(Required work): All that should come back is the lines of the data below from the one containing "Ba 11.441 4.96 17.283" to the one containing "Ba 4.902 10.727 19.104", inclusive, exactly as they stand.

(Input data):
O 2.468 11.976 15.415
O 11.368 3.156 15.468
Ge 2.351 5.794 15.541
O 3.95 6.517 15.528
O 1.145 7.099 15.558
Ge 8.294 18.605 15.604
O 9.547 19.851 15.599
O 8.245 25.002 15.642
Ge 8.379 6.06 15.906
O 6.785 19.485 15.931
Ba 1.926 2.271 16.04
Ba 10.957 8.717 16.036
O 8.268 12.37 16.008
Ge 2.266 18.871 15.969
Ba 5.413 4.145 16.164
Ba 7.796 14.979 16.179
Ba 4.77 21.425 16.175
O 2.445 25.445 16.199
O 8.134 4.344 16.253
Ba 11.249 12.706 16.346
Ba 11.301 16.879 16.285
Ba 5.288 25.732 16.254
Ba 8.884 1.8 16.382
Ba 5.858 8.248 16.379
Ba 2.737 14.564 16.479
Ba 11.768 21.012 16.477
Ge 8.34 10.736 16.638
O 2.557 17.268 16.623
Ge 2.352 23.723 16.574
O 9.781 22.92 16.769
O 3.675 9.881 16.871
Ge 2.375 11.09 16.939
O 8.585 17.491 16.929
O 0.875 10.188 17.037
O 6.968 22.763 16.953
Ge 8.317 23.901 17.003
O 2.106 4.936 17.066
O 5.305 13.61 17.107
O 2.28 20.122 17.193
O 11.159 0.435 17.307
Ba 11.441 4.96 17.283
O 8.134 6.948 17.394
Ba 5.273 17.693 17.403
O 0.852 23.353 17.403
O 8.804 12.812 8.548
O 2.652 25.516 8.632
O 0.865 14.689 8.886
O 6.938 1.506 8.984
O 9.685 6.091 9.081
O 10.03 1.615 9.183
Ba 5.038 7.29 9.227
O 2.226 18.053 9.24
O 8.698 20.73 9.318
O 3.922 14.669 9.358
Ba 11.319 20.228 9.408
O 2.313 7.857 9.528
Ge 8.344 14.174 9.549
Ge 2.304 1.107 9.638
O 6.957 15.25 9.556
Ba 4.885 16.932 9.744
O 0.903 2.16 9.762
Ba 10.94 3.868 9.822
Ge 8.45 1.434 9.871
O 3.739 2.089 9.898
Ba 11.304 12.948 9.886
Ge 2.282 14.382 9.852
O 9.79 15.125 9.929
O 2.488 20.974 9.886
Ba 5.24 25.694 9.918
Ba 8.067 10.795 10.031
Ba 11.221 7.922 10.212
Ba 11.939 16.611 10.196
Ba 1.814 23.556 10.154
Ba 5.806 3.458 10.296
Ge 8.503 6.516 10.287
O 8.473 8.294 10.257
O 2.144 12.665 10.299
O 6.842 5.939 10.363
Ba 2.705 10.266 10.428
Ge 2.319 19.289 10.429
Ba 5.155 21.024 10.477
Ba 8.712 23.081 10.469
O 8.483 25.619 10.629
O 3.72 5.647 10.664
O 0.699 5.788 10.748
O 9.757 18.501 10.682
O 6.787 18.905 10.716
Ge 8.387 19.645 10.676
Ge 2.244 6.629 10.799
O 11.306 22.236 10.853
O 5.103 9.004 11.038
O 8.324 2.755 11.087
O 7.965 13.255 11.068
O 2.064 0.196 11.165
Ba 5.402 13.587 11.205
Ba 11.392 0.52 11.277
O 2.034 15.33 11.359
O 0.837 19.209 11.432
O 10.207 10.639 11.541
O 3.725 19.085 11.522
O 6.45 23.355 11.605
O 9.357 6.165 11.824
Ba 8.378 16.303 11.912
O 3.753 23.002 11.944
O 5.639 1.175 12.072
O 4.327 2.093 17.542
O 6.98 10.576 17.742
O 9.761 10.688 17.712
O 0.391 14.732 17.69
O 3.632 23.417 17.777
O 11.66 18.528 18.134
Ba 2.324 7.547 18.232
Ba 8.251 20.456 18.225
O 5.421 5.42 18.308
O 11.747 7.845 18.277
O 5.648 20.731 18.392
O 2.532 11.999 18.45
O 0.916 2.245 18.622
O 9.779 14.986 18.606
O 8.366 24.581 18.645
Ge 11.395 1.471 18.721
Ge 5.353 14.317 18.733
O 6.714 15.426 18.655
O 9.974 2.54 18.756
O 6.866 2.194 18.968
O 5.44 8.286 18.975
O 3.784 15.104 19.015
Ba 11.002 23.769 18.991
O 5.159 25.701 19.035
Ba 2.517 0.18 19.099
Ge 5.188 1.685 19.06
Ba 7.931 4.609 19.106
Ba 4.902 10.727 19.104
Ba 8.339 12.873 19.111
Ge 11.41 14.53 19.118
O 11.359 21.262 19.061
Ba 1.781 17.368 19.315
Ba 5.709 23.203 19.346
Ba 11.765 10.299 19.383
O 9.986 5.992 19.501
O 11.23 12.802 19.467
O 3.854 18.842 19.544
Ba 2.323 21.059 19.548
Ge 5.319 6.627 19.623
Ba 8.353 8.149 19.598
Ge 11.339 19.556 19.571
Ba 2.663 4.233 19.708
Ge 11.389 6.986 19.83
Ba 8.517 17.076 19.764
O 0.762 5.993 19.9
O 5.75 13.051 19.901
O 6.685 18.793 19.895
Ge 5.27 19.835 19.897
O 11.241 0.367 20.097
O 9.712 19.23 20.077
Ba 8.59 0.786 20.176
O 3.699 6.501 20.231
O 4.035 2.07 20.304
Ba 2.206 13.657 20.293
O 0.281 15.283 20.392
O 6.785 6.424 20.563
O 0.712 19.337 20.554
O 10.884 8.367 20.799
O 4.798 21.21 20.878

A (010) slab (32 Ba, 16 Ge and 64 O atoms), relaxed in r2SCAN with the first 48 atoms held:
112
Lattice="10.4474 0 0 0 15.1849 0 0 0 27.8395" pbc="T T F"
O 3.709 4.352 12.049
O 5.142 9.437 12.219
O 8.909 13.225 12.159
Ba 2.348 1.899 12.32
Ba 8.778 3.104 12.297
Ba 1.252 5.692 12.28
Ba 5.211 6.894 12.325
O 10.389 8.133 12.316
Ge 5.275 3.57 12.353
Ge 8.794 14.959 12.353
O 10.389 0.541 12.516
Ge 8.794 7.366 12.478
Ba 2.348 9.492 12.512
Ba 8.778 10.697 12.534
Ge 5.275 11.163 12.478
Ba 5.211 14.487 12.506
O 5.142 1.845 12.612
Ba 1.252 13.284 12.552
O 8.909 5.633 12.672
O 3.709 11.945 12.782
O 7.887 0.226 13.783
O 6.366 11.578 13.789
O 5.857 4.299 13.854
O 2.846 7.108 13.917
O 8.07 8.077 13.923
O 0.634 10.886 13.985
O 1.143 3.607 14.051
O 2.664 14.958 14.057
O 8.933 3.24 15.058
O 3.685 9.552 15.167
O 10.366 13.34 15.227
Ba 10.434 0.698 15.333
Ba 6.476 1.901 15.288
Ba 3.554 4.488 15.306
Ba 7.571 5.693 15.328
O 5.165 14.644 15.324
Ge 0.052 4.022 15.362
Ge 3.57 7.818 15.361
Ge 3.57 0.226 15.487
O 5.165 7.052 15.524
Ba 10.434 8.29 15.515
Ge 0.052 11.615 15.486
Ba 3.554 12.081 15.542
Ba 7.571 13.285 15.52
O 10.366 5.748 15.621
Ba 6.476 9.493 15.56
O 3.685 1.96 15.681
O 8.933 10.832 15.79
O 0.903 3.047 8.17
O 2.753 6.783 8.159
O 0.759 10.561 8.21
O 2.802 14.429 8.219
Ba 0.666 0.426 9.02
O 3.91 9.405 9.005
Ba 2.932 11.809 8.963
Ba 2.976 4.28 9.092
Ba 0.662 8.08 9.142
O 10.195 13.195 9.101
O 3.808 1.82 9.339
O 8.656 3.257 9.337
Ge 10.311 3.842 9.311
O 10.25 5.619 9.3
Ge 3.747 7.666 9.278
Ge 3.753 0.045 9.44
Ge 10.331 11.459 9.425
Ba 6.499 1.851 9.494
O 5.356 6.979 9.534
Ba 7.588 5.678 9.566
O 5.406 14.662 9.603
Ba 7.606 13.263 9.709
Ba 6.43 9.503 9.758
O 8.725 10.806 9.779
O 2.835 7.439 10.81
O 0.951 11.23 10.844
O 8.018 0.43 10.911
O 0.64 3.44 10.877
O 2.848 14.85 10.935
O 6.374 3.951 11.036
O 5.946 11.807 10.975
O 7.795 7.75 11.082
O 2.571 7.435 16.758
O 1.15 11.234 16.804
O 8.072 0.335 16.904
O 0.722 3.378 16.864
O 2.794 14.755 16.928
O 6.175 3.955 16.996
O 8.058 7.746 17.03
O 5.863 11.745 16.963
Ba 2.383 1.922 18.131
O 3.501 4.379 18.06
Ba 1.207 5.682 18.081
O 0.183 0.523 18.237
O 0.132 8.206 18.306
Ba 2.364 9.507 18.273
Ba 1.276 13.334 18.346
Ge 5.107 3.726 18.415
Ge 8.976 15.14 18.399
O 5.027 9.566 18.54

(Your response):
Ba 11.441 4.96 17.283
O 8.134 6.948 17.394
Ba 5.273 17.693 17.403
O 0.852 23.353 17.403
O 8.804 12.812 8.548
O 2.652 25.516 8.632
O 0.865 14.689 8.886
O 6.938 1.506 8.984
O 9.685 6.091 9.081
O 10.03 1.615 9.183
Ba 5.038 7.29 9.227
O 2.226 18.053 9.24
O 8.698 20.73 9.318
O 3.922 14.669 9.358
Ba 11.319 20.228 9.408
O 2.313 7.857 9.528
Ge 8.344 14.174 9.549
Ge 2.304 1.107 9.638
O 6.957 15.25 9.556
Ba 4.885 16.932 9.744
O 0.903 2.16 9.762
Ba 10.94 3.868 9.822
Ge 8.45 1.434 9.871
O 3.739 2.089 9.898
Ba 11.304 12.948 9.886
Ge 2.282 14.382 9.852
O 9.79 15.125 9.929
O 2.488 20.974 9.886
Ba 5.24 25.694 9.918
Ba 8.067 10.795 10.031
Ba 11.221 7.922 10.212
Ba 11.939 16.611 10.196
Ba 1.814 23.556 10.154
Ba 5.806 3.458 10.296
Ge 8.503 6.516 10.287
O 8.473 8.294 10.257
O 2.144 12.665 10.299
O 6.842 5.939 10.363
Ba 2.705 10.266 10.428
Ge 2.319 19.289 10.429
Ba 5.155 21.024 10.477
Ba 8.712 23.081 10.469
O 8.483 25.619 10.629
O 3.72 5.647 10.664
O 0.699 5.788 10.748
O 9.757 18.501 10.682
O 6.787 18.905 10.716
Ge 8.387 19.645 10.676
Ge 2.244 6.629 10.799
O 11.306 22.236 10.853
O 5.103 9.004 11.038
O 8.324 2.755 11.087
O 7.965 13.255 11.068
O 2.064 0.196 11.165
Ba 5.402 13.587 11.205
Ba 11.392 0.52 11.277
O 2.034 15.33 11.359
O 0.837 19.209 11.432
O 10.207 10.639 11.541
O 3.725 19.085 11.522
O 6.45 23.355 11.605
O 9.357 6.165 11.824
Ba 8.378 16.303 11.912
O 3.753 23.002 11.944
O 5.639 1.175 12.072
O 4.327 2.093 17.542
O 6.98 10.576 17.742
O 9.761 10.688 17.712
O 0.391 14.732 17.69
O 3.632 23.417 17.777
O 11.66 18.528 18.134
Ba 2.324 7.547 18.232
Ba 8.251 20.456 18.225
O 5.421 5.42 18.308
O 11.747 7.845 18.277
O 5.648 20.731 18.392
O 2.532 11.999 18.45
O 0.916 2.245 18.622
O 9.779 14.986 18.606
O 8.366 24.581 18.645
Ge 11.395 1.471 18.721
Ge 5.353 14.317 18.733
O 6.714 15.426 18.655
O 9.974 2.54 18.756
O 6.866 2.194 18.968
O 5.44 8.286 18.975
O 3.784 15.104 19.015
Ba 11.002 23.769 18.991
O 5.159 25.701 19.035
Ba 2.517 0.18 19.099
Ge 5.188 1.685 19.06
Ba 7.931 4.609 19.106
Ba 4.902 10.727 19.104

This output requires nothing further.